● What to do:
In your answer, every line of the records should be written out exactly.

Segment Start: Materials provided

Relaxed structures: F-43m CuBr(110) on F-43m BeTe(110)

1 cell of CuBr(110) on 1 of BeTe(110), with [1-10] along [1-10]; the film is strained by +0.4% and +0.4% in the plane and −0.4% along its normal. The learned potential PET-MAD placed the film on the substrate, for up to three pairs of terminations. DFT then relaxed up to 6 Å on each side of the interface, with the rest of the substrate held and the rest of the film rigid, and the same atoms of each slab alone.

The interface (10 Be, 12 Br, 12 Cu and 10 Te atoms), relaxed in r2SCAN+rVV10:
44
Lattice="3.9915 0 0 0 5.6448 0 0 0 56" pbc="T T F"
Te 0.005 1.301 7.044
Be 2.001 2.413 7.685
Be 0.002 0.013 9.126
Te 1.998 4.237 9.209
Te 0.002 1.399 11.173
Be 1.998 2.812 11.199
Be 0 0 13.169
Te 1.996 4.234 13.169
Te 0 1.411 15.165
Be 1.996 2.822 15.165
Be 0 0 17.161
Te 1.996 4.234 17.161
Te 0 1.411 19.157
Be 1.996 2.822 19.157
Te 1.998 4.239 21.133
Be 0.002 0.002 21.152
Be 1.996 2.831 23.114
Te 0.001 1.422 23.155
Te 1.991 4.217 25.101
Be 3.987 5.582 25.089
Cu 1.986 2.62 26.988
Br 3.982 1.105 27.079
Cu 3.973 5.234 29.005
Br 1.977 3.848 29.127
Br 3.964 1.007 31.024
Cu 1.969 2.389 31.081
Br 1.961 3.854 33.025
Cu 3.959 5.252 33.024
Br 3.957 1.031 35.004
Cu 1.963 2.429 35.003
Br 1.961 3.854 36.984
Cu 3.959 5.252 36.983
Br 3.957 1.031 38.963
Cu 1.963 2.429 38.962
Br 1.961 3.854 40.942
Cu 3.959 5.252 40.941
Br 3.957 1.031 42.922
Cu 1.963 2.429 42.921
Br 1.966 4.025 44.747
Cu 3.964 5.384 45.153
Br 3.965 1.419 46.843
Cu 1.97 3.021 46.94
Cu 3.976 4.748 47.703
Br 1.979 4.226 48.967

The strained slab of F-43m CuBr(110) alone (12 Br and 12 Cu atoms), relaxed in r2SCAN+rVV10:
24
Lattice="3.9915 0 0 0 5.6448 0 0 0 35.84" pbc="T T F"
Br 3.971 1.397 6.919
Cu 1.975 1.966 8.168
Cu 3.989 0.238 8.965
Br 1.984 4.261 9.065
Cu 1.955 2.558 10.718
Br 3.954 1.217 11.155
Br 1.953 3.861 12.979
Cu 3.95 5.259 12.978
Br 3.949 1.039 14.958
Cu 1.955 2.437 14.957
Br 1.953 3.861 16.938
Cu 3.95 5.259 16.937
Br 3.949 1.039 18.917
Cu 1.955 2.437 18.916
Br 1.953 3.861 20.896
Cu 3.95 5.259 20.895
Br 3.949 1.039 22.875
Cu 1.955 2.437 22.875
Br 1.957 4.033 24.701
Cu 3.956 5.392 25.107
Br 3.956 1.426 26.797
Cu 1.962 3.029 26.893
Cu 3.968 4.756 27.657
Br 1.971 4.234 28.921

Segment End: Materials provided

● Your response:
Relaxed structures: F-43m CuBr(110) on F-43m BeTe(110)

1 cell of CuBr(110) on 1 of BeTe(110), with [1-10] along [1-10]; the film is strained by +0.4% and +0.4% in the plane and −0.4% along its normal. The learned potential PET-MAD placed the film on the substrate, for up to three pairs of terminations. DFT then relaxed up to 6 Å on each side of the interface, with the rest of the substrate held and the rest of the film rigid, and the same atoms of each slab alone.

The interface (10 Be, 12 Br, 12 Cu and 10 Te atoms), relaxed in r2SCAN+rVV10:
44
Lattice="3.9915 0 0 0 5.6448 0 0 0 56" pbc="T T F"
Te 0.005 1.301 7.044
Be 2.001 2.413 7.685
Be 0.002 0.013 9.126
Te 1.998 4.237 9.209
Te 0.002 1.399 11.173
Be 1.998 2.812 11.199
Be 0 0 13.169
Te 1.996 4.234 13.169
Te 0 1.411 15.165
Be 1.996 2.822 15.165
Be 0 0 17.161
Te 1.996 4.234 17.161
Te 0 1.411 19.157
Be 1.996 2.822 19.157
Te 1.998 4.239 21.133
Be 0.002 0.002 21.152
Be 1.996 2.831 23.114
Te 0.001 1.422 23.155
Te 1.991 4.217 25.101
Be 3.987 5.582 25.089
Cu 1.986 2.62 26.988
Br 3.982 1.105 27.079
Cu 3.973 5.234 29.005
Br 1.977 3.848 29.127
Br 3.964 1.007 31.024
Cu 1.969 2.389 31.081
Br 1.961 3.854 33.025
Cu 3.959 5.252 33.024
Br 3.957 1.031 35.004
Cu 1.963 2.429 35.003
Br 1.961 3.854 36.984
Cu 3.959 5.252 36.983
Br 3.957 1.031 38.963
Cu 1.963 2.429 38.962
Br 1.961 3.854 40.942
Cu 3.959 5.252 40.941
Br 3.957 1.031 42.922
Cu 1.963 2.429 42.921
Br 1.966 4.025 44.747
Cu 3.964 5.384 45.153
Br 3.965 1.419 46.843
Cu 1.97 3.021 46.94
Cu 3.976 4.748 47.703
Br 1.979 4.226 48.967

The strained slab of F-43m CuBr(110) alone (12 Br and 12 Cu atoms), relaxed in r2SCAN+rVV10:
24
Lattice="3.9915 0 0 0 5.6448 0 0 0 35.84" pbc="T T F"
Br 3.971 1.397 6.919
Cu 1.975 1.966 8.168
Cu 3.989 0.238 8.965
Br 1.984 4.261 9.065
Cu 1.955 2.558 10.718
Br 3.954 1.217 11.155
Br 1.953 3.861 12.979
Cu 3.95 5.259 12.978
Br 3.949 1.039 14.958
Cu 1.955 2.437 14.957
Br 1.953 3.861 16.938
Cu 3.95 5.259 16.937
Br 3.949 1.039 18.917
Cu 1.955 2.437 18.916
Br 1.953 3.861 20.896
Cu 3.95 5.259 20.895
Br 3.949 1.039 22.875
Cu 1.955 2.437 22.875
Br 1.957 4.033 24.701
Cu 3.956 5.392 25.107
Br 3.956 1.426 26.797
Cu 1.962 3.029 26.893
Cu 3.968 4.756 27.657
Br 1.971 4.234 28.921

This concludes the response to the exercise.